Brief ▸
Your task is to restate exactly the lines from the one holding "Ge -5.848 9.296 25.959" to the end of the entries below, inclusive.

# # # # #

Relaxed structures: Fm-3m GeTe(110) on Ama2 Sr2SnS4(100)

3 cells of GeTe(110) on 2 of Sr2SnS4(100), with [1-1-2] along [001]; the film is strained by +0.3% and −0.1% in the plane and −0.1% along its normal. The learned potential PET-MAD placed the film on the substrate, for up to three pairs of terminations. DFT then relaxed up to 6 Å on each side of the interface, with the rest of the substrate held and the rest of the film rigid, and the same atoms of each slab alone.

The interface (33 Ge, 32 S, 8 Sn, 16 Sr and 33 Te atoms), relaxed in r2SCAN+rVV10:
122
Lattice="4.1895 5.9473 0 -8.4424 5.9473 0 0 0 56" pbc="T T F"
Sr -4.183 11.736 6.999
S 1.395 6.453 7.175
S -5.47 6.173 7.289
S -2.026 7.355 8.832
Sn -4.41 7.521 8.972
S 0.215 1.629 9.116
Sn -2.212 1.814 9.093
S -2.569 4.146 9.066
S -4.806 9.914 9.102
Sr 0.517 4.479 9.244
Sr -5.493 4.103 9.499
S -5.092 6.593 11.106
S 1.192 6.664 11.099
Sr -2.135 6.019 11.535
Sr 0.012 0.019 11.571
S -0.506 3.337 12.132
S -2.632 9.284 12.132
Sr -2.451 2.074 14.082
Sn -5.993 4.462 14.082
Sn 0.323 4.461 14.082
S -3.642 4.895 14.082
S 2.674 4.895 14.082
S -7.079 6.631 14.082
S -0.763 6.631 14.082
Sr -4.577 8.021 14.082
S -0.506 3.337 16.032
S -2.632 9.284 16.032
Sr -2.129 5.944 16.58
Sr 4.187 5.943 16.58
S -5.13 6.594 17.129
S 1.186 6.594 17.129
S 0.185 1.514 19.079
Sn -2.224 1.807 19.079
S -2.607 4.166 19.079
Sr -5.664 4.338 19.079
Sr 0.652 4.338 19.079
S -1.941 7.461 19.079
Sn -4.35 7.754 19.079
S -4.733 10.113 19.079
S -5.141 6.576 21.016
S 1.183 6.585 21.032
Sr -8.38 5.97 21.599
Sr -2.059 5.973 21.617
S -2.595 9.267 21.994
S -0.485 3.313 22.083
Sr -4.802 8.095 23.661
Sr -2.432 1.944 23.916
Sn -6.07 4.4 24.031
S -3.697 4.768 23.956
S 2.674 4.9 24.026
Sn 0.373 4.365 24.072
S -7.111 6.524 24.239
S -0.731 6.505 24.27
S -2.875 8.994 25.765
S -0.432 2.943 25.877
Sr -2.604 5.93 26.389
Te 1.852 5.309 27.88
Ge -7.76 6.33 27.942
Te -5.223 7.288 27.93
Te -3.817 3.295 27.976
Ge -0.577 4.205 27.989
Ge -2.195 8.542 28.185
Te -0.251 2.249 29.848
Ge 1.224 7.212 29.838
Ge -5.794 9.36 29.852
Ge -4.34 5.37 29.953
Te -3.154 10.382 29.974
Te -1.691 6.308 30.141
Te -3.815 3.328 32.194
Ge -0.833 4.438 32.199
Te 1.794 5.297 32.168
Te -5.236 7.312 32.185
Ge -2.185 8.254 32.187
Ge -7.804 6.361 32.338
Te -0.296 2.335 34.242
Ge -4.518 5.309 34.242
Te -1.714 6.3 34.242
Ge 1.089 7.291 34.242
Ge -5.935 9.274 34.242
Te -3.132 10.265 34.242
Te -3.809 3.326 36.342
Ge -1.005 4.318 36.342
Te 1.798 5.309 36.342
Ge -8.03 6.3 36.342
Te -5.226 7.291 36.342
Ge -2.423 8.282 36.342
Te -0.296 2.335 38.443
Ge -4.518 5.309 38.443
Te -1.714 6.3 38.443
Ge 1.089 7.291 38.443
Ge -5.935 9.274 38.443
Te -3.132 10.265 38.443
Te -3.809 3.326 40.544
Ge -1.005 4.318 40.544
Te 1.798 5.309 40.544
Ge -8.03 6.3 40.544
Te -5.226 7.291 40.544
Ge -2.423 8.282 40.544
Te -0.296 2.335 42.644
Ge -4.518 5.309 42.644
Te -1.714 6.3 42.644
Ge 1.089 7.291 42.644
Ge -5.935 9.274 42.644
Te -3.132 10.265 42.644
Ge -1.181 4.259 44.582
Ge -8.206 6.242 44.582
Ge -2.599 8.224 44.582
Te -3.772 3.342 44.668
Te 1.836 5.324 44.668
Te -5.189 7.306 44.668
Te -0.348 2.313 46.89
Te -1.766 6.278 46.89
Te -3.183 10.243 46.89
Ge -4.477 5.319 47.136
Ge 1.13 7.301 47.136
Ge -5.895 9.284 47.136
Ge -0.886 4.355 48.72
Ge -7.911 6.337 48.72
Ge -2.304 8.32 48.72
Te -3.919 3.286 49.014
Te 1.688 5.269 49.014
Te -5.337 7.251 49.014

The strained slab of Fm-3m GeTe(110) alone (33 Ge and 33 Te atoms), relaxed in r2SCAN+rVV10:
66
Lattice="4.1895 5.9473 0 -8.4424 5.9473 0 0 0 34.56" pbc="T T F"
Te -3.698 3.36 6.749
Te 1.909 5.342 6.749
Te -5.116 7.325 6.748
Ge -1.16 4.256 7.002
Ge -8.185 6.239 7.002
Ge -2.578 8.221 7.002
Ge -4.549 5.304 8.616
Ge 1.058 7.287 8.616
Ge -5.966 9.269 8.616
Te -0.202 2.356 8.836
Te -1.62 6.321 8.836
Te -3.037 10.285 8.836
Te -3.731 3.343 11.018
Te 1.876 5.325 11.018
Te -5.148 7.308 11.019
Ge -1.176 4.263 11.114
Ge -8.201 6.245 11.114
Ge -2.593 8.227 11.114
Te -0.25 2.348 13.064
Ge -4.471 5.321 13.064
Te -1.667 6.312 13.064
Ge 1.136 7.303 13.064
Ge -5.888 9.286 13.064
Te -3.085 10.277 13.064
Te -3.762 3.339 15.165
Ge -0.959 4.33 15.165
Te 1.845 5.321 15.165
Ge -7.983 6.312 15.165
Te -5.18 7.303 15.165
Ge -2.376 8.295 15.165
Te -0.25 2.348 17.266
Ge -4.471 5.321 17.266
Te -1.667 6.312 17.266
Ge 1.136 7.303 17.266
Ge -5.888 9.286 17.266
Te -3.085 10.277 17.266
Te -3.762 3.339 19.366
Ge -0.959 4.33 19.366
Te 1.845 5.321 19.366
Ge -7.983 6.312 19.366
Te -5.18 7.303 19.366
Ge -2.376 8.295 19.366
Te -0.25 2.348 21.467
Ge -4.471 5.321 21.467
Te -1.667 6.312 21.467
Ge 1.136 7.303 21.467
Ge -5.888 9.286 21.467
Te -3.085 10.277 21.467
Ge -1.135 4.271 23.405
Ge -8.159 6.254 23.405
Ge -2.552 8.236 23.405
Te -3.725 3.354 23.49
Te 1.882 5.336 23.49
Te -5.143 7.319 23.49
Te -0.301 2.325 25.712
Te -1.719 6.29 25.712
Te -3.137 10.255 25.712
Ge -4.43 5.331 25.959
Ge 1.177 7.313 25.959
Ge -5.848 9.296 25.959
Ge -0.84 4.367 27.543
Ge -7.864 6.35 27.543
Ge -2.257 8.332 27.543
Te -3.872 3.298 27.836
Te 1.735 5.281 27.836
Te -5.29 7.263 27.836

# # # # #

Task answer ▸
Ge -5.848 9.296 25.959
Ge -0.84 4.367 27.543
Ge -7.864 6.35 27.543
Ge -2.257 8.332 27.543
Te -3.872 3.298 27.836
Te 1.735 5.281 27.836
Te -5.29 7.263 27.836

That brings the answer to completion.